ACTIVITY: Please restate, word for word, the lines below that begin at the one with "First-principles data" and end at the one with "Pt2NiPdGe4 (Pm, no.". Leave out all other lines.

RECORDS TO USE:
■ ■ ■
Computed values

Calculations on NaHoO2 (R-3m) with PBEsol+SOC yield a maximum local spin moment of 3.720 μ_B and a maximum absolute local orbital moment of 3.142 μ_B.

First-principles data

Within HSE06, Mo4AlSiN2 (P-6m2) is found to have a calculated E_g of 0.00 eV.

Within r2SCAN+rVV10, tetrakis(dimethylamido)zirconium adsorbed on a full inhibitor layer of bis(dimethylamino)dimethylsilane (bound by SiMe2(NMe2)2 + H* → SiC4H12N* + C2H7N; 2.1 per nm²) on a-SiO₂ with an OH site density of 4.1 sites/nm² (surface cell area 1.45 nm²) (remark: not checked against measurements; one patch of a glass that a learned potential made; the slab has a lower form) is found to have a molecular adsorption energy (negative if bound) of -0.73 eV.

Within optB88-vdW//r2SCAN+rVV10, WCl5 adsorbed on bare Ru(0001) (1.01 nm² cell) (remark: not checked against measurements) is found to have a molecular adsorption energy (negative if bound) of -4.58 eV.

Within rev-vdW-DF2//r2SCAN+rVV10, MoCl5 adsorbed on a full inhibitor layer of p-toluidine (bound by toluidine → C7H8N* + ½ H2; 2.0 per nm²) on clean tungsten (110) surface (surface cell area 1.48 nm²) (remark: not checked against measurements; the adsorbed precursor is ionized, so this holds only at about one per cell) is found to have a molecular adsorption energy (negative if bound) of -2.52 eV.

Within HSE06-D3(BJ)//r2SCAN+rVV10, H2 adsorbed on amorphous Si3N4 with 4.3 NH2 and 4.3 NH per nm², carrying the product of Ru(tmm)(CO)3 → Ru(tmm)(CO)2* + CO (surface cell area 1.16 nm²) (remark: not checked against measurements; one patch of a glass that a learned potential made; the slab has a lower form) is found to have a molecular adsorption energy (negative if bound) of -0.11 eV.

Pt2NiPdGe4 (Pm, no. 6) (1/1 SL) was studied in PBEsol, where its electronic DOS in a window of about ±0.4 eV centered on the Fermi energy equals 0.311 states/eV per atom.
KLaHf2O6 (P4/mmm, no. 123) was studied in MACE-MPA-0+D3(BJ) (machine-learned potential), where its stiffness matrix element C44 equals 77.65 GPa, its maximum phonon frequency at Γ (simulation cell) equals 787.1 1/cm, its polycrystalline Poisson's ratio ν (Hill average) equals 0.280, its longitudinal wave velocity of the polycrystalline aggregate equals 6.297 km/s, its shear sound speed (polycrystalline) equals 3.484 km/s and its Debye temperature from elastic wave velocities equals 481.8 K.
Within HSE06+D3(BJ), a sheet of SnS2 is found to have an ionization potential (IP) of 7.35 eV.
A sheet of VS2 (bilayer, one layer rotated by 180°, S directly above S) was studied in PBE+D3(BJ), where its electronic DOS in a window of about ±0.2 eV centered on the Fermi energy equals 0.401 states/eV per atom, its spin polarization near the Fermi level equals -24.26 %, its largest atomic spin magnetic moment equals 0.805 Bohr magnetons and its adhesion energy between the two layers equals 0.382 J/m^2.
■ ■ ■
RESULT BELOW:
First-principles data

Within HSE06, Mo4AlSiN2 (P-6m2) is found to have a calculated E_g of 0.00 eV.

Within r2SCAN+rVV10, tetrakis(dimethylamido)zirconium adsorbed on a full inhibitor layer of bis(dimethylamino)dimethylsilane (bound by SiMe2(NMe2)2 + H* → SiC4H12N* + C2H7N; 2.1 per nm²) on a-SiO₂ with an OH site density of 4.1 sites/nm² (surface cell area 1.45 nm²) (remark: not checked against measurements; one patch of a glass that a learned potential made; the slab has a lower form) is found to have a molecular adsorption energy (negative if bound) of -0.73 eV.

Within optB88-vdW//r2SCAN+rVV10, WCl5 adsorbed on bare Ru(0001) (1.01 nm² cell) (remark: not checked against measurements) is found to have a molecular adsorption energy (negative if bound) of -4.58 eV.

Within rev-vdW-DF2//r2SCAN+rVV10, MoCl5 adsorbed on a full inhibitor layer of p-toluidine (bound by toluidine → C7H8N* + ½ H2; 2.0 per nm²) on clean tungsten (110) surface (surface cell area 1.48 nm²) (remark: not checked against measurements; the adsorbed precursor is ionized, so this holds only at about one per cell) is found to have a molecular adsorption energy (negative if bound) of -2.52 eV.

Within HSE06-D3(BJ)//r2SCAN+rVV10, H2 adsorbed on amorphous Si3N4 with 4.3 NH2 and 4.3 NH per nm², carrying the product of Ru(tmm)(CO)3 → Ru(tmm)(CO)2* + CO (surface cell area 1.16 nm²) (remark: not checked against measurements; one patch of a glass that a learned potential made; the slab has a lower form) is found to have a molecular adsorption energy (negative if bound) of -0.11 eV.

Pt2NiPdGe4 (Pm, no. 6) (1/1 SL) was studied in PBEsol, where its electronic DOS in a window of about ±0.4 eV centered on the Fermi energy equals 0.311 states/eV per atom.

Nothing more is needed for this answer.